**Exercise instructions:**
Look for the word "layers" in the entries below, then copy every line that has it.
---- Supplied material
DFT results

HSE06 run on triclinic LaCoN3 in P-1, (100) surface plane, 16.2 Å film finished: valence band maximum below the vacuum level = 3.48 eV
SCAN+rVV10 run on ZrTi3Se8, sheet finished: valence band maximum below the vacuum level = 5.49 eV
LDA run on tetragonal Cs2MoOCl5 in I4mm, (100) surface plane, 14.3 Å film finished: valence band maximum below the vacuum level = 5.15 eV
r2SCAN run on orthorhombic RbAu2PSe4 in I222, (010) surface plane, 4.0 Å film finished: valence band maximum below the vacuum level = 5.46 eV
vdW-DF-C09 run on hexagonal RbLuO2 in P63/mmc, (11-20) surface plane, 5.1 Å film finished: valence band maximum below the vacuum level = 2.50 eV
TASK run on hexagonal Te2Se in P63mc, nanosheet, 2 layers (remark: doubtful) finished: valence band maximum below the vacuum level = 5.83 eV
HSE06 run on SrCuAs, film, in (11-20) orientation,, about 8 Å thick (on the ordered crystal's own axes), with Sb for the outermost As finished: valence band maximum below the vacuum level = 3.32 eV
HISS+SOC run on rock salt SrPo, (001) surface plane, 10.1 Å film finished: valence band maximum below the vacuum level = 4.17 eV
r2SCAN run on Ga2AlN2P in Imm2, (100) surface, 6.8 Å film finished: valence band maximum below the vacuum level = 5.69 eV
PBEsol run on SrCaMgP2, film, in (110) orientation,, about 8 Å thick (on the ordered crystal's own axes), with Ba for the outermost Ca finished: valence band maximum below the vacuum level = 2.45 eV
mBEEF run on La2PdO2 in I4/mmm, (101) surface, 11.3 Å film finished: valence band maximum below the vacuum level = 2.12 eV
HLE17 run on NaC in Immm, (010) surface, 8.1 Å film finished: valence band maximum below the vacuum level = 6.34 eV
HISS+SOC run on monoclinic PbCd3S4 in Cm, (010) surface plane, 6.3 Å film finished: valence band maximum below the vacuum level = 5.87 eV
HSE06 run on rhombohedral Mg2Cd2Se3Te in R3m, (11-20) surface plane, 8.7 Å film finished: valence band maximum below the vacuum level = 6.14 eV
r2SCAN run on AlP3, (10-11) film, about 10 Å thick, with In for the outermost Al finished: valence band maximum below the vacuum level = 4.11 eV
LDA run on HfW2O8 in P-3m1, sheet, 2 layers finished: valence band maximum below the vacuum level = 8.93 eV
r2SCAN run on Rb2NbO3F, (100) film, about 10 Å thick, with Na for the outermost Rb finished: valence band maximum below the vacuum level = 4.92 eV
LDA run on tetragonal In3Ga2P5 in I-4m2, (100) surface plane, 4.0 Å film finished: valence band maximum below the vacuum level = 5.51 eV
HSE06 run on orthorhombic Cd3Zn2S3Se2 in Imm2, (100) surface plane, 6.0 Å film finished: valence band maximum below the vacuum level = 6.07 eV
r2SCAN+D3(BJ)-ATM run on ZrTiI4, neutral Ti on the Zr site in a sheet, 36-atom cell finished: valence band maximum below the vacuum level = 4.32 eV
rMS-RPBEl run on rhombohedral In3Al2N2P3 in R3m, (11-20) surface plane, 5.7 Å film finished: valence band maximum below the vacuum level = 5.20 eV
r2SCAN run on rhombohedral NiGeO3 in R-3, (0001) surface plane, 13.6 Å film finished: valence band maximum below the vacuum level = 5.38 eV
r2SCAN run on SrCuSb in P63/mmc, (11-20) surface, 8.9 Å film finished: valence band maximum below the vacuum level = 3.71 eV
r2SCAN run on orthorhombic Zn2HfO4 in Pbam, (010) surface plane, 14.4 Å film finished: valence band maximum below the vacuum level = 6.14 eV
PBEsol run on Ca2ZnNAs in P21/m, (100) surface, 12.7 Å film finished: valence band maximum below the vacuum level = 2.33 eV
r2SCAN run on orthorhombic Li2ZrO3 in Cmmm, (100) surface plane, 8.4 Å film finished: valence band maximum below the vacuum level = 5.94 eV
HSE12+SOC run on Li4SrBi2 in R-3m, (11-20) surface, 9.5 Å film finished: valence band maximum below the vacuum level = 3.65 eV
PBEsol run on orthorhombic Fr2TeS2 in Cmc21, (110) surface plane, 19.2 Å film finished: valence band maximum below the vacuum level = 3.64 eV
PBEsol run on LiSn3BiTe5, (11-20) film, about 9 Å thick (on the ordered crystal's own axes), with Ge for the outermost Sn finished: valence band maximum below the vacuum level = 4.62 eV
HSE06 run on tetragonal CsTl2NbTe4 in I-42m, (100) surface plane, 20.5 Å film finished: valence band maximum below the vacuum level = 5.54 eV
r2SCAN+rVV10 run on monoclinic In2Al3As5 in Cm, (010) surface plane, 8.3 Å film finished: valence band maximum below the vacuum level = 5.47 eV
LDA run on monoclinic NaAlP2Se6 in C2, nanosheet, 1 layer finished: valence band maximum below the vacuum level = 6.27 eV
--------
**Solution for this problem:**
TASK run on hexagonal Te2Se in P63mc, nanosheet, 2 layers (remark: doubtful) finished: valence band maximum below the vacuum level = 5.83 eV
LDA run on HfW2O8 in P-3m1, sheet, 2 layers finished: valence band maximum below the vacuum level = 8.93 eV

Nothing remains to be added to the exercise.